# WORK REQUEST
Each entry that appears below should be restated word for word.

[Stored data entries]
Crystal, Space group, Case, measured, Method, Remark, Result
Cd2SeTe, No. 115, -2.4% biaxial strain in the (001) plane, -, PET-OMAD-S+D3(BJ) (machine-learned potential), -, average volume per atom 29.6 Å3/atom
LiBS2, No. 122, -, -, PET-OMat-S+D3(BJ) (machine-learned potential), without LO-TO splitting, highest-frequency Γ mode without LO–TO splitting 697 cm-1
antifluorite K2O, Fm-3m, -, static permittivity 16 (at 450 MHz), DFT-PBE, -, static dielectric constant 9.3
W3MoTeSe7, Pm, +3% biaxial strain in the (001) plane, -, PBE+D3(BJ), -, average volume per atom 21.4 Å3/atom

DFT results

* tetragonal Ag$_9$Zn$_2$Al in P4/mmm: HISS D(E) averaged from about 0.4 eV below to about 0.4 eV above E$_F$ 0.237 states/eV per atom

DFT results

Within r2SCAN, CoNi₁₂Rh₃ (space group P4/mmm, no. 123) is found to have a mean net atomic charge of Co from Bader analysis of 0.23 e, a mean net atomic charge of Ni from Bader analysis of 0.06 e and a mean net atomic charge of Rh from Bader analysis of -0.33 e.
Within r2SCAN+U+rVV10, K3Na3MnI8 (space group R-3m) is found to have a mean net atomic charge of K from Bader analysis of 0.82 e, a mean net atomic charge of Na from Bader analysis of 0.87 e, a mean net atomic charge of Mn from Bader analysis of 1.24 e and a mean net atomic charge of I from Bader analysis of -0.79 e.
Within r2SCAN+rVV10, Hg₂BrF₂ (space group P-1, no. 2) is found to have a mean net atomic charge of Hg from Bader analysis of 0.89 e, a mean net atomic charge of Br from Bader analysis of -0.37 e and a mean net atomic charge of F from Bader analysis of -0.71 e.
Within r2SCAN+U, CaNi₂RuO₆ (space group R3, no. 146) is found to have a mean net atomic charge of Ca from Bader analysis of 1.60 e, a mean net atomic charge of Ni from Bader analysis of 1.38 e, a mean net atomic charge of Ru from Bader analysis of 2.12 e and a mean net atomic charge of O from Bader analysis of -1.08 e.
ScIrGa₂ (space group P2₁/m, no. 11) was studied in r2SCAN, where its mean net atomic charge of Sc from Bader analysis equals 1.64 e, its mean net atomic charge of Ir from Bader analysis equals -1.76 e and its mean net atomic charge of Ga from Bader analysis equals 0.06 e.
Within r2SCAN, Sc4IrZn3 (space group P4/mmm) is found to have a mean net atomic charge of Sc from Bader analysis of 1.51 e, a mean net atomic charge of Ir from Bader analysis of -2.47 e and a mean net atomic charge of Zn from Bader analysis of -1.19 e.
LiBa2Al(CN2)4 (space group P212121) was studied in r2SCAN, where its mean net atomic charge of Li from Bader analysis equals 0.89 e, its mean net atomic charge of Ba from Bader analysis equals 1.63 e, its mean net atomic charge of Al from Bader analysis equals 2.52 e, its mean net atomic charge of C from Bader analysis equals 1.74 e and its mean net atomic charge of N from Bader analysis equals -1.71 e.
Within r2SCAN, KVNiAs₂ (space group I-4m2, no. 119) is found to have a mean net atomic charge of K from Bader analysis of 0.79 e, a mean net atomic charge of V from Bader analysis of 1.19 e, a mean net atomic charge of Ni from Bader analysis of -0.08 e and a mean net atomic charge of As from Bader analysis of -0.95 e.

# SOLUTION BELOW
Crystal, Space group, Case, measured, Method, Remark, Result
Cd2SeTe, No. 115, -2.4% biaxial strain in the (001) plane, -, PET-OMAD-S+D3(BJ) (machine-learned potential), -, average volume per atom 29.6 Å3/atom
LiBS2, No. 122, -, -, PET-OMat-S+D3(BJ) (machine-learned potential), without LO-TO splitting, highest-frequency Γ mode without LO–TO splitting 697 cm-1
antifluorite K2O, Fm-3m, -, static permittivity 16 (at 450 MHz), DFT-PBE, -, static dielectric constant 9.3
W3MoTeSe7, Pm, +3% biaxial strain in the (001) plane, -, PBE+D3(BJ), -, average volume per atom 21.4 Å3/atom

DFT results

* tetragonal Ag$_9$Zn$_2$Al in P4/mmm: HISS D(E) averaged from about 0.4 eV below to about 0.4 eV above E$_F$ 0.237 states/eV per atom

DFT results

Within r2SCAN, CoNi₁₂Rh₃ (space group P4/mmm, no. 123) is found to have a mean net atomic charge of Co from Bader analysis of 0.23 e, a mean net atomic charge of Ni from Bader analysis of 0.06 e and a mean net atomic charge of Rh from Bader analysis of -0.33 e.
Within r2SCAN+U+rVV10, K3Na3MnI8 (space group R-3m) is found to have a mean net atomic charge of K from Bader analysis of 0.82 e, a mean net atomic charge of Na from Bader analysis of 0.87 e, a mean net atomic charge of Mn from Bader analysis of 1.24 e and a mean net atomic charge of I from Bader analysis of -0.79 e.
Within r2SCAN+rVV10, Hg₂BrF₂ (space group P-1, no. 2) is found to have a mean net atomic charge of Hg from Bader analysis of 0.89 e, a mean net atomic charge of Br from Bader analysis of -0.37 e and a mean net atomic charge of F from Bader analysis of -0.71 e.
Within r2SCAN+U, CaNi₂RuO₆ (space group R3, no. 146) is found to have a mean net atomic charge of Ca from Bader analysis of 1.60 e, a mean net atomic charge of Ni from Bader analysis of 1.38 e, a mean net atomic charge of Ru from Bader analysis of 2.12 e and a mean net atomic charge of O from Bader analysis of -1.08 e.
ScIrGa₂ (space group P2₁/m, no. 11) was studied in r2SCAN, where its mean net atomic charge of Sc from Bader analysis equals 1.64 e, its mean net atomic charge of Ir from Bader analysis equals -1.76 e and its mean net atomic charge of Ga from Bader analysis equals 0.06 e.
Within r2SCAN, Sc4IrZn3 (space group P4/mmm) is found to have a mean net atomic charge of Sc from Bader analysis of 1.51 e, a mean net atomic charge of Ir from Bader analysis of -2.47 e and a mean net atomic charge of Zn from Bader analysis of -1.19 e.
LiBa2Al(CN2)4 (space group P212121) was studied in r2SCAN, where its mean net atomic charge of Li from Bader analysis equals 0.89 e, its mean net atomic charge of Ba from Bader analysis equals 1.63 e, its mean net atomic charge of Al from Bader analysis equals 2.52 e, its mean net atomic charge of C from Bader analysis equals 1.74 e and its mean net atomic charge of N from Bader analysis equals -1.71 e.
Within r2SCAN, KVNiAs₂ (space group I-4m2, no. 119) is found to have a mean net atomic charge of K from Bader analysis of 0.79 e, a mean net atomic charge of V from Bader analysis of 1.19 e, a mean net atomic charge of Ni from Bader analysis of -0.08 e and a mean net atomic charge of As from Bader analysis of -0.95 e.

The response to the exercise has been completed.